*Task to carry out*
Output only the stretch of the listing that starts at the line containing "Co 26.456 2.773 1.443" and ends at the line containing "Co 2.33 7.208 1.496", reproduced exactly with both ends.

*Available data*

◇ ◇ ◇

Co 6.929 21.723 2.91
Co 12.077 21.736 2.91
Co 14.652 21.68 2.919
Co 9.502 21.751 2.907
Co 26.424 0.747 2.964
Co 16.754 9.315 2.956
Co 14.325 9.43 3.032
Co 4.591 13.5 2.958
Co 14.402 13.522 2.971
Co 7.047 13.562 2.987
Co 9.499 13.581 2.998
Co 11.949 13.57 2.994
Co 22.46 21.324 3.022
Co 35.703 21.3 3.024
Co 38.328 21.434 2.974
Co 19.834 21.465 2.972
Co 9.501 9.449 3.107
Co 7.091 9.462 3.068
Co 11.908 9.45 3.091
Co 25.101 21.222 3.082
Co 27.752 21.205 3.129
Co 30.413 21.201 3.13
Co 33.064 21.208 3.083
Co 6.774 3.299 3.437
Co 9.428 3.297 3.399
Co 12.088 3.293 3.412
Co 27.871 15.05 3.433
Co 17.375 3.14 3.523
Co 14.736 3.26 3.465
Co 25.459 15.054 3.483
Co 25.169 2.801 3.617
Co 22.59 2.884 3.6
Co 19.995 3.001 3.57
Co 22.799 6.94 3.602
Co 20.319 7.046 3.622
Co 22.936 11.042 3.591
Co 25.389 10.961 3.555
Co 20.49 11.164 3.634
Co 23.031 15.149 3.56
Co 20.598 15.294 3.617
Co 3.142 19.59 3.646
Co 15.861 19.616 3.647
Co 5.689 19.667 3.643
Co 8.231 19.712 3.642
Co 10.772 19.718 3.642
Co 13.314 19.685 3.644
Co 21.213 23.411 3.63
Co 18.601 23.545 3.607
Co 3.012 23.633 3.595
Co 5.606 23.722 3.579
Co 13.402 23.739 3.573
Co 15.998 23.662 3.589
Co 8.2 23.768 3.565
Co 10.802 23.773 3.561
Co 17.873 7.18 3.671
Co 18.051 11.304 3.68
Co 15.61 11.429 3.727
Co 18.152 15.428 3.654
Co 3.305 15.506 3.672
Co 15.69 15.533 3.68
Co 5.779 15.585 3.692
Co 8.258 15.627 3.706
Co 10.738 15.632 3.709
Co 13.216 15.601 3.699
Co 34.491 19.244 3.732
Co 23.664 19.266 3.73
Co 21.01 19.397 3.677
Co 37.147 19.369 3.677
Co 0.583 19.487 3.654
Co 18.421 19.517 3.656
Co 26.449 23.228 3.676
Co 29.087 23.209 3.681
Co 23.829 23.294 3.657
Co 15.473 7.331 3.782
Co 5.828 11.487 3.755
Co 8.277 11.519 3.794
Co 10.717 11.517 3.803
Co 13.16 11.499 3.775
Co 26.388 19.205 3.81
Co 29.078 19.205 3.846
Co 31.767 19.197 3.812
Co 13.095 7.382 3.925
Co 8.299 7.373 3.97
Co 10.701 7.354 3.988
Co 27.876 17.14 4.731
Co 30.28 17.137 4.73
Co 25.489 17.111 4.819
Co 32.668 17.101 4.815
Co 6.728 5.302 4.919
Co 9.427 5.296 4.868
Co 12.111 5.294 4.886
Co 25.404 13.011 4.948
Co 14.694 1.227 5.049
Co 6.795 1.272 5.037
Co 9.428 1.291 5.031
Co 12.07 1.279 5.034
Co 17.511 5.135 5.024
Co 14.831 5.261 4.96
Co 25.342 8.911 5.017
Co 22.87 8.989 5.038
Co 22.956 13.097 4.997
Co 20.517 13.23 5.044
Co 23.109 17.205 4.966
Co 35.048 17.182 4.961
Co 25.126 0.775 5.135
Co 22.529 0.862 5.118
Co 19.924 0.987 5.099
Co 17.309 1.12 5.075
Co 25.227 4.828 5.067
Co 22.678 4.904 5.063
Co 20.113 5.01 5.052
Co 20.412 9.102 5.065
Co 17.97 9.241 5.106
Co 18.077 13.368 5.088
Co 15.628 13.481 5.131
Co 37.459 17.326 5.054
Co 20.697 17.355 5.057
Co 0.76 17.452 5.092
Co 18.241 17.482 5.096
Co 3.245 17.555 5.109
Co 5.744 17.63 5.119
Co 13.257 17.647 5.123
Co 15.755 17.58 5.113
Co 8.248 17.673 5.125
Co 10.753 17.679 5.126
Co 0.477 21.499 5.134
Co 18.531 21.53 5.132
Co 3.067 21.612 5.108
Co 15.941 21.639 5.106
Co 5.642 21.695 5.093
Co 8.215 21.742 5.087
Co 10.789 21.749 5.087
Co 13.364 21.713 5.092
Co 5.88 9.446 5.214
Co 15.539 9.382 5.171
Co 13.114 9.45 5.245
Co 5.819 13.536 5.153
Co 8.274 13.576 5.174
Co 10.724 13.579 5.176
Co 13.175 13.552 5.164
Co 34.384 21.243 5.232
Co 23.78 21.263 5.231
Co 21.144 21.395 5.174
Co 37.018 21.367 5.176
Co 10.704 9.447 5.285
Co 8.297 9.457 5.272
Co 26.425 21.207 5.288
Co 29.083 21.204 5.315
Co 31.741 21.198 5.289
Co 8.099 3.301 5.591
Co 10.759 3.294 5.577
Co 13.414 3.287 5.615
Co 26.667 15.046 5.632
Co 29.075 15.052 5.604
Co 18.688 3.068 5.727
Co 16.056 3.208 5.674
Co 24.162 10.996 5.749
Co 24.245 15.089 5.7
Co 6.902 23.75 5.75
Co 9.5 23.775 5.739
Co 12.103 23.761 5.744
Co 23.881 2.838 5.789
Co 21.295 2.939 5.766
Co 24.046 6.899 5.774
Co 21.556 6.989 5.789
Co 19.091 7.109 5.82
Co 21.711 11.099 5.791
Co 19.27 11.233 5.835
Co 21.816 15.221 5.771
Co 19.377 15.364 5.816
Co 2.073 15.455 5.839
Co 16.923 15.485 5.847
Co 38.447 19.429 5.842
Co 1.865 19.542 5.828
Co 19.71 19.459 5.843
Co 4.416 19.633 5.823
Co 17.138 19.57 5.829
Co 6.96 19.694 5.821
Co 9.501 19.72 5.82
Co 12.043 19.706 5.822
Co 14.587 19.655 5.824
Co 22.522 23.348 5.822
Co 25.137 23.254 5.847
Co 19.906 23.478 5.797
Co 17.298 23.608 5.777
Co 4.309 23.683 5.766
Co 14.7 23.706 5.76
Co 16.668 7.256 5.895
Co 16.831 11.371 5.882
Co 14.385 11.471 5.93
Co 4.541 15.55 5.861
Co 7.018 15.61 5.879
Co 9.498 15.634 5.888
Co 11.977 15.621 5.884
Co 14.454 15.571 5.869
Co 22.325 19.331 5.877
Co 35.831 19.305 5.878
Co 27.766 23.214 5.859
Co 14.284 7.38 6.036
Co 7.053 11.51 5.956
Co 9.497 11.519 5.982
Co 11.937 11.513 5.972
Co 25.026 19.218 5.951
Co 27.737 19.205 6.015
Co 30.42 19.202 6.016
Co 33.129 19.204 5.953
Co 7.105 7.393 6.106
Co 11.901 7.366 6.147
Co 9.498 7.357 6.167
Co 26.68 17.123 6.941
Co 29.078 17.146 6.9
Co 31.477 17.117 6.939
Co 10.768 5.293 7.047
Co 8.084 5.301 7.065
Co 13.467 5.29 7.097
Co 26.629 12.991 7.106
Co 24.3 17.137 7.073
Co 33.857 17.12 7.067
Co 5.487 1.244 7.225
Co 16.001 1.18 7.24
Co 8.109 1.286 7.211
Co 10.75 1.288 7.21
Co 13.385 1.26 7.218
Co 23.953 4.862 7.244
Co 21.398 4.954 7.237
Co 18.818 5.07 7.22
Co 16.184 5.202 7.176
Co 24.104 8.946 7.205
Co 21.639 9.041 7.229
Co 24.179 13.047 7.151
Co 21.736 13.16 7.199
Co 19.297 13.3 7.245
Co 21.909 17.282 7.2
Co 36.248 17.255 7.195
Co 26.424 0.747 7.322
Co 23.828 0.813 7.305
Co 21.228 0.921 7.288
Co 18.617 1.054 7.266
Co 19.189 9.169 7.262
Co 16.754 9.314 7.314
Co 16.854 13.429 7.289
Co 4.591 13.5 7.315
Co 14.402 13.522 7.328
Co 7.047 13.562 7.345
Co 19.474 17.422 7.259
Co 38.682 17.392 7.256
Co 2 17.507 7.28
Co 17.001 17.535 7.285
Co 4.494 17.596 7.293
Co 14.507 17.618 7.297
Co 6.996 17.656 7.302
Co 9.501 17.681 7.305
Co 12.005 17.668 7.304
Co 38.328 21.434 7.332
Co 19.834 21.465 7.33
Co 1.774 21.558 7.298
Co 17.234 21.588 7.296
Co 4.356 21.658 7.278
Co 6.929 21.723 7.268
Co 12.077 21.736 7.267
Co 14.652 21.68 7.276
Co 9.502 21.751 7.265
Co 14.325 9.43 7.389
Co 7.091 9.461 7.426
Co 11.908 9.45 7.449
Co 9.499 13.581 7.356
Co 11.949 13.57 7.351
Co 25.101 21.222 7.439
Co 33.064 21.208 7.441
Co 22.461 21.324 7.38
Co 35.703 21.3 7.382
Co 9.501 9.449 7.464
Co 27.753 21.205 7.486
Co 30.413 21.201 7.487
Co 6.773 3.299 7.794
Co 9.428 3.296 7.756
Co 12.088 3.293 7.769
Co 14.736 3.26 7.823
Co 25.459 15.055 7.841
Co 27.871 15.051 7.79
Co 19.995 3.001 7.927
Co 17.375 3.14 7.881
Co 22.936 11.042 7.948
Co 25.389 10.961 7.912
Co 23.031 15.149 7.917
Co 5.605 23.722 7.937
Co 13.402 23.739 7.93
Co 15.998 23.662 7.947
Co 8.2 23.768 7.922
Co 10.802 23.773 7.919
Co 25.169 2.801 7.975
Co 22.59 2.884 7.958
Co 22.799 6.94 7.959
Co 20.319 7.046 7.98
Co 17.873 7.18 8.028
Co 20.49 11.164 7.992
Co 18.051 11.304 8.037
Co 20.598 15.294 7.975
Co 18.152 15.428 8.011
Co 3.305 15.506 8.03
Co 15.69 15.532 8.037
Co 5.779 15.585 8.049
Co 21.01 19.397 8.035
Co 37.147 19.368 8.035
Co 0.583 19.487 8.012
Co 18.421 19.517 8.013
Co 3.142 19.59 8.003
Co 15.861 19.616 8.005
Co 5.689 19.667 8
Co 8.231 19.712 7.999
Co 10.772 19.718 8
Co 13.314 19.685 8.001
Co 26.449 23.228 8.033
Co 29.087 23.209 8.039
Co 23.829 23.294 8.014
Co 21.214 23.411 7.987
Co 18.601 23.545 7.965
Co 3.012 23.633 7.953
Co 15.473 7.33 8.139
Co 15.61 11.429 8.085
Co 5.828 11.487 8.112
Co 13.16 11.5 8.132
Co 8.258 15.627 8.063
Co 10.738 15.632 8.067
Co 13.216 15.601 8.056
Co 34.491 19.245 8.09
Co 23.664 19.265 8.088
Co 8.276 11.519 8.152
Co 10.717 11.517 8.16
Co 26.389 19.205 8.168
Co 29.079 19.205 8.204
Co 31.768 19.196 8.169
Co 8.298 7.372 8.327
Co 10.701 7.354 8.346
Co 13.095 7.382 8.282
Co 27.876 17.14 9.089
Co 30.281 17.137 9.088
Co 25.489 17.112 9.176
Co 32.668 17.101 9.172
Co 25.404 13.012 9.306
Co 23.109 17.205 9.323
Co 35.048 17.182 9.318
Co 25.342 8.911 9.374
Co 22.87 8.989 9.395
Co 20.412 9.102 9.423
Co 22.956 13.097 9.354
Co 20.517 13.23 9.401
Co 18.077 13.368 9.446
Co 37.459 17.326 9.411
Co 20.697 17.355 9.415
Co 0.76 17.452 9.449
Co 5.642 21.695 9.45
Co 8.215 21.742 9.444
Co 10.789 21.749 9.444
Co 13.364 21.713 9.449
Co 17.97 9.241 9.464
Co 15.539 9.382 9.529
Co 5.819 13.536 9.511
Co 15.628 13.481 9.489
Co 8.274 13.576 9.531
Co 10.724 13.579 9.534
Co 13.175 13.551 9.521
Co 18.241 17.482 9.453
Co 3.245 17.555 9.466
Co 5.744 17.63 9.477
Co 13.257 17.647 9.48
Co 15.755 17.58 9.471
Co 8.248 17.673 9.482
Co 10.753 17.679 9.484
Co 21.144 21.395 9.532
Co 37.018 21.367 9.533
Co 0.477 21.499 9.492
Co 18.531 21.53 9.49
Co 3.066 21.612 9.465
Co 15.941 21.639 9.463
Co 26.425 21.207 9.645
Co 31.741 21.198 9.647
Co 34.384 21.243 9.589
Co 23.78 21.263 9.588
Co 29.083 21.204 9.672
Co 26.667 15.047 9.99
Co 29.075 15.052 9.961
Co 17.298 23.608 10.134
Co 4.309 23.683 10.124
Co 6.902 23.75 10.108
Co 14.7 23.706 10.117
Co 9.5 23.776 10.097
Co 12.103 23.761 10.102
Co 22.325 19.33 10.234
Co 35.831 19.305 10.236
Co 38.447 19.429 10.2
Co 1.865 19.542 10.185
Co 19.71 19.459 10.2
Co 4.416 19.632 10.18
Co 17.138 19.57 10.187
Co 6.96 19.694 10.178
Co 9.501 19.72 10.178
Co 12.043 19.706 10.179
Co 14.587 19.655 10.181
Co 27.766 23.214 10.216
Co 22.522 23.348 10.18
Co 25.137 23.254 10.204
Co 19.906 23.478 10.154
Co 25.026 19.219 10.308
Co 33.129 19.204 10.31
Co 27.738 19.205 10.373
Co 30.42 19.201 10.373
Co 4.011 5.225 0.642
Co 38.115 0.954 0.747
Co 1.568 1.086 0.726
Co 4.181 1.202 0.701
Co 27.769 4.785 0.712
Co 30.311 4.782 0.712
Co 32.861 4.827 0.709
Co 35.397 4.875 0.729
Co 37.941 4.992 0.701
Co 1.377 5.1 0.686
Co 27.724 0.73 0.792
Co 30.327 0.727 0.793
Co 32.923 0.76 0.781
Co 35.515 0.842 0.764
Co 2.815 3.166 1.346
Co 5.452 3.278 1.288
Co 29.031 2.748 1.447
Co 26.456 2.773 1.443
Co 31.605 2.768 1.446
Co 34.174 2.819 1.442
Co 36.759 2.91 1.424
Co 0.196 3.035 1.391
Co 26.545 6.84 1.409
Co 29.047 6.818 1.407
Co 31.549 6.834 1.41
Co 34.048 6.886 1.437
Co 36.566 6.969 1.447
Co 39.04 7.077 1.447
Co 26.615 10.937 1.364
Co 29.065 10.919 1.356
Co 31.516 10.926 1.363
Co 33.969 10.984 1.391
Co 36.429 11.077 1.428
Co 36.335 15.194 1.408
Co 2.33 7.208 1.496
Co 38.873 11.196 1.465
Co 2.16 11.332 1.507
Co 38.774 15.333 1.452
Co 4.728 7.352 1.606
Co 4.603 11.448 1.552
Co 29.07 12.981 2.729
Co 31.512 12.982 2.746
Co 2.685 5.162 2.848
Co 5.365 5.279 2.782
Co 26.58 8.887 2.83
Co 29.058 8.865 2.823
Co 31.538 8.88 2.828
Co 33.963 13.029 2.792
Co 36.407 13.134 2.838
Co 36.813 0.896 2.936
Co 0.264 1.02 2.915
Co 2.875 1.147 2.892
Co 26.498 4.802 2.889
Co 29.039 4.779 2.891
Co 31.581 4.795 2.89
Co 34.122 4.849 2.898
Co 36.673 4.933 2.894
Co 0.083 5.041 2.874
Co 34.016 8.932 2.854
Co 36.49 9.018 2.874
Co 38.946 9.135 2.892
Co 2.234 9.27 2.933
Co 38.848 13.267 2.879
Co 2.139 13.396 2.918
Co 29.025 0.723 2.973
Co 31.625 0.739 2.965
Co 34.22 0.797 2.952
Co 4.666 9.403 2.997
Co 30.278 15.047 3.431
Co 1.503 3.098 3.549
Co 4.133 3.23 3.496
Co 27.841 10.924 3.537
Co 30.29 10.92 3.536
Co 32.691 15.042 3.48
Co 27.743 2.755 3.625
Co 30.318 2.751 3.626
Co 32.889 2.788 3.623
Co 35.465 2.867 3.611
Co 38.052 2.969 3.588
Co 27.795 6.824 3.586
Co 30.298 6.821 3.586
Co 25.294 6.865 3.591
Co 32.798 6.855 3.594
Co 35.308 6.923 3.605
Co 37.806 7.02 3.616
Co 1.113 7.14 3.645
Co 32.742 10.951 3.553
Co 35.2 11.019 3.586
Co 37.652 11.135 3.626
Co 35.12 15.127 3.555
Co 37.553 15.264 3.612
Co 0.845 15.396 3.647
Co 36.955 23.383 3.636
Co 0.411 23.511 3.614
Co 3.534 7.281 3.719
Co 0.94 11.266 3.664
Co 3.38 11.396 3.708
Co 31.725 23.218 3.678
Co 34.343 23.275 3.661
Co 5.917 7.396 3.86
Co 27.85 12.983 4.913
Co 30.29 12.98 4.911
Co 32.736 13 4.947
Co 1.379 5.1 5.043
Co 4.012 5.225 4.999
Co 27.819 8.872 5.004
Co 30.297 8.868 5.003
Co 32.775 8.902 5.016
Co 35.254 8.963 5.048
Co 35.186 13.077 4.994
Co 37.628 13.2 5.038
Co 27.724 0.73 5.149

◇ ◇ ◇

*Problem solution*
Co 26.456 2.773 1.443
Co 31.605 2.768 1.446
Co 34.174 2.819 1.442
Co 36.759 2.91 1.424
Co 0.196 3.035 1.391
Co 26.545 6.84 1.409
Co 29.047 6.818 1.407
Co 31.549 6.834 1.41
Co 34.048 6.886 1.437
Co 36.566 6.969 1.447
Co 39.04 7.077 1.447
Co 26.615 10.937 1.364
Co 29.065 10.919 1.356
Co 31.516 10.926 1.363
Co 33.969 10.984 1.391
Co 36.429 11.077 1.428
Co 36.335 15.194 1.408
Co 2.33 7.208 1.496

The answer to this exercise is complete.